» Exercise description
Lift every line from the entries that includes the word "overlayer".

Content starts

Estimated by a model fitted to DFT

At the ML-predicted HSE06 level, a complex of Cl replacing a C atom and Zn substituting for C in 4H-SiC shows a binding energy (positive if they attract) (Cl_C(+2) + Zn_C(-2) → Cl_C–Zn_C(0)) of 2.02 eV.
Estimated by a model fitted to DFT

Zr₅Al₃C(101̄0) (P6₃/mcm) grown on YSi₂(001) (I4₁/amd) was studied in ML-predicted r²SCAN+rVV10, where its work of interfacial separation equals 3.07 J m⁻².
Within ML-predicted r²SCAN+rVV10, Ni₃Si(100) (Pm3̄m) grown on Ti₂C(100) (Fd3̄m) is found to have a work of interfacial separation of 4.35 J m⁻².
Within ML-predicted r²SCAN+rVV10, Bi(0001) on fluorite-structured BaF₂(110) (remark: this method failed a lab check: a work of adhesion's change between two substrates) is found to have a work of separation (WoS) of 0.2 J m⁻².
Within ML-predicted r²SCAN+rVV10, ScS(100) (Fm3̄m) grown on SrZnF₄(001) (I4₁/a) (remark: this method failed a lab check: work of separation) is found to have a work of interfacial separation of 1.22 J m⁻².
Within ML-predicted r²SCAN+rVV10, Fm-3m Ca(110) on P63/mmc LiO(11-20) (remark: this method failed a lab check: work of separation) is found to have a work of interfacial separation of 3.8 J m⁻².
LaMg(100) (Pm3̄m) grown on TiO₂(101) (I4₁/amd) was studied in ML-predicted r²SCAN+rVV10 (remark: this method failed a lab check: work of separation), where its work of interfacial separation equals 2.22 J m⁻².
Fm-3m La(100) on P6/mmm ScB2(10-11) was studied in ML-predicted r²SCAN+rVV10, where its work of interfacial separation equals 2.43 J m⁻².
NdTe(100) (Fm3̄m) grown on CaHBr(001) (P4/nmm) was studied in ML-predicted r²SCAN+rVV10 (remark: this method failed a lab check: work of separation), where its work of interfacial separation equals 0.22 J m⁻².
Li(111) (Im3̄m) grown on AlB₂(101̄1) (P6/mmm) was studied in ML-predicted r²SCAN+rVV10, where its work of interfacial separation equals 2 J m⁻².
Cc Cu2SnS3(010) on Fm-3m BaF2(110) was studied in ML-predicted r²SCAN+rVV10, where its work of interfacial separation equals 0.56 J m⁻².
Within ML-predicted r²SCAN+rVV10, Ni₂Si(100) (Pnma) grown on Pd₂₀Te₇(112̄0) (R3̄) is found to have a work of interfacial separation of 3.03 J m⁻².
Within ML-predicted r²SCAN+rVV10, AcH₂(111) (Fm3̄m) grown on CoGa(110) (Pm3̄m) is found to have a work of interfacial separation of 1.9 J m⁻².
Ni₃S₂(101̄1) (R32) grown on FePt(001) (P4/mmm) was studied in ML-predicted r²SCAN+rVV10, where its work of interfacial separation equals 3.5 J m⁻².
Within ML-predicted r²SCAN+rVV10, TiAlN₂(110) (P4/mmm) [rock salt (100)] grown on SiSe₂(010) (Ibam) (remark: this method failed a lab check: work of separation) is found to have a work of interfacial separation of 0.53 J m⁻².
Within ML-predicted r²SCAN+rVV10, Pb(111) (Fm3̄m) grown on KN₃(100) (I4/mcm) (remark: this method failed a lab check: work of separation) is found to have a work of interfacial separation of 0.26 J m⁻².
BaCO₃(100) (Pnma) grown on BaSiO₃(001) (P2₁2₁2₁) was studied in ML-predicted r²SCAN+rVV10, where its work of interfacial separation equals 0.7 J m⁻².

Estimates for ideal, clean interfaces

Crystal & Method & Remark & Interfacial work of separation [J/m2] \\
\hline
tetragonal ZnSnAs$_{2}$ (110) with a tetragonal CuInSe$_{2}$ (110) overlayer & ML-r²SCAN+rVV10 & - & 1.28 \\
orthorhombic ZnSiN$_{2}$ (010) with an orthorhombic NiSi (001) overlayer & ML-r²SCAN+rVV10 & this method failed a lab check: work of separation & 2.68 \\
These calculated values have been blurred a little, so none is exact

F on S's site next to W on Mo's site in 2H-MoS2 (P63/mmc) was studied in approximate HSE06, where its complex binding energy (isolated defects minus complex) for neutral pair from neutral constituents equals -0.28 eV. Interstitial C next to interstitial F in 4H-SiC (P63mc) was studied in approximate HSE06 (remark: the host may rearrange around C_i–F_i(+1)), where its complex binding energy (isolated defects minus complex) for C_i^{+2} + F_i^{-1} -> (C_i-F_i)^{+1} equals 1.85 eV. Al diffusing interstitially in hexagonal BN (P63/mmc) (hexagonal, +3 charge state) was studied in approximate HSE06, where its barrier to migration along the (0 0 1) plane equals 0.66 eV. Within approximate HSE06, P on N's site next to interstitial Ga in wurtzite GaN (P63mc) is found to have a complex binding energy (isolated defects minus complex) for P_N^{0} + Ga_i^{+1} -> (P_N-Ga_i)^{+1} of 0.68 eV. Within approximate HSE06, the La-Na pair (La_Ca–Na_Ca) in α-CaF2 is found to have a complex binding energy (isolated defects minus complex) for La_Ca^{+1} + Na_Ca^{-1} -> (La_Ca-Na_Ca)^{0} of 0.49 eV. Within approximate HSE06, the C-vacancy pair (C_Si–V_N) in β-Si3N4 (remark: C_Si–v_N can rearrange into a lower defect) is found to have a complex binding energy (isolated defects minus complex) for C_Si^{-1} + V_N^{-1} -> (C_Si-V_N)^{-2} of 2.16 eV. The Cl-H pair (Cl_O–H_i) in monoclinic ZrO2 was studied in approximate HSE06, where its complex binding energy (isolated defects minus complex) for Cl_O^{+1} + H_i^{+1} -> (Cl_O-H_i)^{+2} equals 0.29 eV. Within approximate HSE06, the N-N pair (N_C–N_C) in diamond (C) is found to have a complex binding energy (isolated defects minus complex) for N_C^{0} + N_C^{+1} -> (N_C-N_C)^{+1} of 1.78 eV. Within approximate HSE06, the N-vacancy pair (N_O–V_Sc) in bixbyite Sc2O3 is found to have a (+1/0) thermodynamic transition level above the valence band edge of 2.6 eV. Within approximate HSE06, the Zr-vacancy pair (Zr_Y–V_O) in cubic Y2O3 (Ia-3) is found to have a complex binding energy (isolated defects minus complex) for Zr_Y^{+1} + V_O^{0} -> (Zr_Y-V_O)^{+1} of 0.06 eV. Within approximate HSE06, the Sb–vacancy pair (Sb_Si–V_Si) in Si is found to have a (0/-1) thermodynamic transition level below the conduction band edge of -0.04 eV. Within approximate HSE06, C on O's site next to interstitial F in α-quartz SiO2 (P3221) (remark: C_O–F_i(+3) can rearrange into a lower defect; C_O–F_i(+3) may not be converged; C_O–F_i can rearrange into a lower defect; the host may rearrange around C_O–F_i(+3); F_i(+1) can rearrange into a lower defect; F_i can rearrange into a lower defect) is found to have a complex binding energy (isolated defects minus complex) for C_O^{+2} + F_i^{+1} -> (C_O-F_i)^{+3} of 4.08 eV. Within approximate HSE06, Cl on O's site next to Sn on Zn's site in wurtzite ZnO (P63mc) is found to have a complex binding energy (isolated defects minus complex) for neutral pair from neutral constituents of -0.72 eV. The C-F pair (C_O–F_i) in bixbyite In2O3 (Ia-3) was studied in approximate HSE06 (remark: C_O–F_i(+2) can rearrange into a lower defect; at or just beyond a band edge in HSE06), where its (+2/0) thermodynamic transition level above the valence band edge equals 2.97 eV. Within approximate r2SCAN, Hf diffusing interstitially in aluminum arsenide (AlAs) (+1 charge state, unpaired electrons: 3) (remark: If the spin changes on the way, to 1 unpaired electrons, the barrier in r2SCAN could be as low as 1.39 eV) is found to have an energy barrier for three-dimensional migration of 1.58 eV. Within approximate HSE06, a Ge vacancy (V_Ge) in zincblende Si0.5Ge0.5 (F-43m) (ordered alloy structure) (remark: v_Ge(0) can rearrange into a lower defect; v_Ge(-1) can rearrange into a lower defect) is found to have an acceptor ionization energy (0/-1) of 0.77 eV.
Estimated by a model fitted to DFT

Calculations on an YbIn(111)/LuIr2(111) stack with ML-predicted r2SCAN+rVV10 yield an ideal work of separation of 3.35 J m-2.

Calculations on R-3c LaCuO3(01-12) on I4/mmm Ba2HfS4(001) with ML-predicted r2SCAN+rVV10 (remark: this method failed a lab check: work of separation) yield an ideal work of separation of 1.18 J m-2.

With ML-predicted r2SCAN+rVV10, we obtain for a Cr3C2(100)/MnPt(110) stack an ideal work of separation of 4.17 J m-2.

With ML-predicted r2SCAN+rVV10, we obtain for a Ta2C(01-11)/ScPt3(100) stack an ideal work of separation of 4.8 J m-2.

Calculations on Pd(111) on Re-ended ReB2(0001) (rhenium diboride structure) with ML-predicted r2SCAN+rVV10 (remark: this method has passed no lab check, and failed one on pairs that react) yield an ideal work of separation of 4.95 J m-2.

With ML-predicted r2SCAN+rVV10, we obtain for C2221 Y3TaO7(110) on R-3m RbHoS2(10-14) an ideal work of separation of 0.85 J m-2.

With ML-predicted r2SCAN+rVV10, we obtain for a CoSi2(111)/CoF2(100) stack (remark: this method failed a lab check: work of separation) an ideal work of separation of 0.74 J m-2.

Calculations on Pm-3m HoRh(100) on Im-3m Ir3Ge7(110) with ML-predicted r2SCAN+rVV10 yield an ideal work of separation of 3.65 J m-2.

Calculations on a Sr4P2O(001)/ZnSiN2(100) stack with ML-predicted r2SCAN+rVV10 yield an ideal work of separation of 1.96 J m-2.

With ML-predicted r2SCAN+rVV10, we obtain for Pmn21 Ag3PSe4(010) on P63/mmc BaAgP(0001) an ideal work of separation of 0.69 J m-2.

With ML-predicted r2SCAN+rVV10, we obtain for a ScB2(10-11)/MgAu(110) stack an ideal work of separation of 2.46 J m-2.

Calculations on a PdCoO2(01-15)/ScAl3(111) stack with ML-predicted r2SCAN+rVV10 yield an ideal work of separation of 3.69 J m-2.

Content ends

» Exercise output
tetragonal ZnSnAs$_{2}$ (110) with a tetragonal CuInSe$_{2}$ (110) overlayer & ML-r²SCAN+rVV10 & - & 1.28 \\
orthorhombic ZnSiN$_{2}$ (010) with an orthorhombic NiSi (001) overlayer & ML-r²SCAN+rVV10 & this method failed a lab check: work of separation & 2.68 \\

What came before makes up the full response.